:: How to complete this task ::
Up to and including the line with "## Ta5MoN6 (#157), phosphorus", repeat every line of the listing exactly, beginning at the first.

(Beginning of Source data)

DFT results

## gamma-TiAl (#123), lead replacing aluminum, 1 out of 16
TM results
remark: doubtful: it includes the strain energy of another functional's geometry
substitutional energy: 0.94 eV

## TaNb2MoCo12 (#107)
LDA results
density of states N(E) averaged over approximately E_F ± 0.4 eV: 1.049 states/eV per atom

## LaZnAl (#62), neutral oxygen at an interstitial site, supercell of 24 atoms
HSE06 results
density of states N(E) averaged over approximately E_F ± 0.4 eV: 0.356 states/eV per atom

## Sr2PdZn5 (#11), nickel replacing zinc (3-fold site), 1 out of 20
PBEsol results
density of states N(E) averaged over approximately E_F ± 0.4 eV: 0.494 states/eV per atom

## Ta5MoN6 (#157), phosphorus replacing nitrogen (next to 5 Ta), 1 out of 18
PET-OMat-S (machine-learned potential) results
substitutional energy: 4.03 eV

## Ti2NiAl3, thin (10-10)-oriented layer, roughly 9 angstroms thick, using the ordered phase's crystallographic axes, outermost aluminum atoms replaced by silicon
HSE12 results
remark: doubtful
vacuum work function: 3.97 eV

## Ti6NbVCo8 (#139)
PBEsol+DMFT results
maximum long-time d-shell magnetic moment in the paramagnetic phase: 0.827 μB
maximum instantaneous local moment of a d shell: 2.078 μB
QP mass enhancement: 1.763

## Pt3Ge2 (#63)
r²SCAN+SOC results
density of states N(E) averaged over approximately E_F ± 0.4 eV: 0.376 states/eV per atom

## Pt4Cu3Sn (#139), (1 0 0)-oriented surface, 4.0 Å slab
PBEsol results
vacuum work function: 5.04 eV

## hexagonal β-CuCNS, palladium replacing copper, 1 out of 8
r²SCANh results
remark: doubtful
net spin magnetic moment per cell: 0.000 μB
largest atomic spin magnetic moment: 0.000 μB

## Sc3RhAl3Si2 (#189), (10-10)-oriented surface, 5.7 Å slab
HSE06 results
density of states N(E) averaged over approximately E_F ± 0.2 eV: 0.385 states/eV per atom

## TaTi5WCo5 (#44)
PBEsol results
density of states N(E) averaged over approximately E_F ± 0.4 eV: 1.004 states/eV per atom
near-E_F spin polarization: 7.76 %
largest atomic spin magnetic moment: 0.635 μB
mixing energy relative to Ti6WCo5 and Ta6WCo5 in the Immm structure: -1.453 meV/atom

## Ni2GaP (#14), (0 1 0)-oriented surface, 8.4 Å slab
PBEsol results
vacuum work function: 4.82 eV

## NbPt12Al3 (#123), neutral missing platinum atom (site 4 of 5), supercell of 32 atoms
HSE06 results
density of states N(E) averaged over approximately E_F ± 0.4 eV: 0.355 states/eV per atom

## LiRuO3 (#12), neutral missing oxygen atom (site 1 of 2), 30-site supercell, all Δμ = 0 relative to the elemental phases
r2SCAN results
defect formation energy: 2.99 eV

## NbPt3 (Pmmn), (100) surface, 4.6 Å film
PBEsol results
calculated E_gap: 0.00 eV

## Ba2AlTaO6 (#225), neutral hydrogen at an interstitial site, supercell of 40 atoms
r²SCAN+D3(BJ) results
calculated largest E_g near the Fermi energy: 4.031 eV
calculated highest occupied to lowest unoccupied eigenvalue gap: 0.000 eV

## infinite-layer CaCuO2, fluorine replacing oxygen, 1 out of 16
BEEF-vdW results
remark: doubtful: it includes the strain energy of another functional's geometry
substitutional energy: -1.54 eV

## La6AgGa (#12), copper replacing silver, 1 out of 4
rev-vdW-DF2 results
remark: doubtful: it includes the strain energy of another functional's geometry
substitutional energy: 0.30 eV

## ordered PbSe0.5Te0.5 (#141)
HSE06 results
cell volume per atom: 32.1 Å^3/atom

## SnGeS2Se2 (P21/m), sheet, 2 layers
r²SCAN+rVV10 results
ionisation energy: 6.16 eV

## Ag2AuVS4 (I-42m), (100) surface, 13.8 Å film
PBEsol results
remark: doubtful: the gap is so narrow that the bands may be crossed or inverted
calculated E_gap: 0.08 eV

## Ni4PdAlGa2 (#123)
r2SCAN results
a-axis length: 3.805 Å
c: 6.651 Å
crystallographic density D_x: 8.754 g/cm3
avg. NN distance r_NN: 2.491 Å
average distance d_avg from Al to the 12 nearest atoms: 2.532 Å
average distance d_avg from Ga to the 12 nearest atoms: 2.582 Å

## Ga5N2As2Sb (#8)
PET-OMAD-S (machine-learned potential) results
formation energy: -0.13 eV per atom

## ordered In0.6Ga0.4N (#160), neutral gallium antisite on the indium site (site 2 of 3), 30-site supercell, all Δμ = 0 relative to the elemental phases
r2SCAN results
defect formation energy: -1.16 eV

## SrZnSi (#194), germanium replacing silicon, 1 out of 8
HSE06 results
substitutional energy: -0.35 eV

## CoPt3 (P4/mmm)
r2SCAN results
a-axis length: 2.729 Å
c: 7.707 Å
crystallographic density D_x: 18.63 g/cm3
avg. NN distance r_NN: 2.652 Å
minimum nearest-neighbour distance: 2.626 Å

## Ta3Nb4Rh (#123), (1 1 0)-oriented surface, 4.6 Å slab
PBEsol results
remark: doubtful
density of states N(E) averaged over approximately E_F ± 0.2 eV: 1.371 states/eV per atom

## Ba2Sr3Pd (#71)
PBEsol results
density of states N(E) averaged over approximately E_F ± 0.2 eV: 0.989 states/eV per atom

## CoNiCu2 (#160)
SOGGA results
magnetic moment: 0.55 μB/atom

## LaO2 (C2/m), (010) surface, 4.1 Å film
MVS results
ionisation energy: 4.22 eV

## HfZr2PtAu2Al3 (#38), nickel replacing gold, 1 out of 8
PET-OMat-S (machine-learned potential) results
substitutional energy: 0.16 eV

Simulation summary

| crystal | symmetry | system | method | remark | result | observed |
|---|---|---|---|---|---|---|
| Rb2HgGeSe4 | I-42m | - | r2SCAN | - | formation energy -0.8 eV/atom | - |
| Heusler ZrRu₂Sn | - | (001)-plane biaxial strain: +1% | PBEsol | without LO-TO splitting | highest zone-center phonon 214 cm-1 | - |
| ordered AgBr₀.₅I₀.₅ | P4₂cm | - | HSE06+D3(BJ) | doubtful: it relaxed to a cell whose proportions differ from the given one's by over 8%; without LO-TO splitting | highest zone-center phonon 251 cm-1 | - |
| NiPt₅Fe₂ | I4/mmm | under biaxial strain of -3.6% in the (001) plane, other dimensions fixed | r2SCAN | - | lowest optical phonon at the zone centre (negative if imaginary) 69.40 cm⁻¹ | - |
| Ti5Mo | P-3m1 | - | r2SCAN | - | volume 17 Å³/atom | - |
| BaTeS₂ | P4mm | - | LDA | - | density of states within about 0.4 eV of the Fermi level 0.210 states/eV per atom | - |
| BeZn₃Te₄ | P4̄3m | - | r2SCAN | - | mean lattice thermal conductivity at 300 K 15.57 W/(m K); mean lattice thermal conductivity at 300 K with a single isotope of each element 16.57 W/(m K) | - |
| Hf₂N₂Se | P6₃/mmc | (0001)-plane biaxial strain: +1.5% | PET-OMat-S (machine-learned potential) | - | energy relative to the unstrained cell 7.427 meV/atom; mean in-plane stress, positive in tension 5.009 GPa | - |
| La4SbAs3 | Pm-3m | - | PET-OMAD-S (machine-learned potential) | - | volume 30 Å³/atom | - |
| IrNiCuAl | F-43m | - | HSE06 | - | density of states within about 0.2 eV of the Fermi level 0.313 states/eV per atom; mean Fermi velocity 6.434 10⁵ m/s; shear modulus (Hill average) 74.53 GPa; Young's modulus (Hill average) 199.9 GPa; elastic constant C11 256.3 GPa; elastic constant C12 186.1 GPa | - |
| NaBaNb2O6 | P4/mmm | - | LDA | - | volume 13 Å³/atom | - |
| ordered Ge₀.₅Sn₀.₅O₂ | P2/c | - | PET-OMAD-S (machine-learned potential) | - | bulk modulus 204 GPa | - |
| LaSc₂Al₃N₆ | P3m1 | - | r2SCAN | - | density of states within about 0.4 eV of the Fermi level 0.154 states/eV per atom | - |
| ordered In₀.₄Ga₀.₄Al₀.₂As₀.₈P₀.₂ | Cm | - | MACE-MPA-0+D3(BJ) (machine-learned potential) | - | formation energy -0.3 eV/atom | - |
| LaSnN | P4/nmm | - | HSE06 | - | calculated band gap 0.0 eV | - |
| chalcopyrite copper indium diselenide | I4̄2d | - | PBEsol | - | lowest optical phonon at the zone centre (negative if imaginary) 56.34 cm⁻¹; mean lattice thermal conductivity at 300 K 7.578 W/(m K); lattice thermal conductivity across the c axis at 300 K 7.583 W/(m K); mean lattice thermal conductivity at 300 K with a single isotope of each element 7.640 W/(m K) | thermal conductivity = 0.086 W/(cm K) (chalcopyrite), thermal conductivity = 0.09 W/(cm K) (chalcopyrite) |
| W₃VSe₄Te₄ | Pmm2 | - | rVV10 | - | formation energy -0.3 eV/atom | - |
| GaSb (gallium antimonide) | - | P = 1.5 GPa | r2SCAN | - | mean lattice thermal conductivity at 300 K 41.37 W/(m K); mean lattice thermal conductivity at 300 K with a single isotope of each element 42.64 W/(m K) | GaSb (zincblende, F-43m) at ambient pressure: thermal conductivity = 33 W/(m K) (298 K) |
| Pt2CuIn | I4/mmm | - | PET-OMat-S (machine-learned potential) | - | shear modulus (Hill average) 55.08 GPa; Young's modulus (Hill average) 148.9 GPa; elastic constant C11 223.1 GPa; elastic constant C12 139.8 GPa; elastic constant C13 139.1 GPa; elastic constant C33 226.1 GPa | - |
| LiTaIrAl | F4̄3m | P = 4 GPa | r2SCAN | - | volume 14 Å³/atom | - |
| BaLuIn₂ | P4/mmm | - | r2SCAN | - | density of states within about 0.2 eV of the Fermi level 0.653 states/eV per atom; mean Fermi velocity 5.056 10⁵ m/s | - |
| Cs2CaI3Cl | Immm | - | LDA | - | calculated band gap 3.8 eV | - |
| TaPd2 | Immm | +3.6% biaxial strain in the (001) plane, other dimensions held | r2SCAN | - | mean Fermi velocity 4.967 10⁵ m/s; energy relative to the unstrained cell 57.90 meV/atom; mean in-plane stress, positive in tension 15.14 GPa | - |
| Ag2ScBO4 | I-4 | - | LDA | doubtful | hole mass (harmonic mean over directions) 1.925 m_e | - |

(End of Source data)

:: Output below ::
DFT results

## gamma-TiAl (#123), lead replacing aluminum, 1 out of 16
TM results
remark: doubtful: it includes the strain energy of another functional's geometry
substitutional energy: 0.94 eV

## TaNb2MoCo12 (#107)
LDA results
density of states N(E) averaged over approximately E_F ± 0.4 eV: 1.049 states/eV per atom

## LaZnAl (#62), neutral oxygen at an interstitial site, supercell of 24 atoms
HSE06 results
density of states N(E) averaged over approximately E_F ± 0.4 eV: 0.356 states/eV per atom

## Sr2PdZn5 (#11), nickel replacing zinc (3-fold site), 1 out of 20
PBEsol results
density of states N(E) averaged over approximately E_F ± 0.4 eV: 0.494 states/eV per atom

## Ta5MoN6 (#157), phosphorus replacing nitrogen (next to 5 Ta), 1 out of 18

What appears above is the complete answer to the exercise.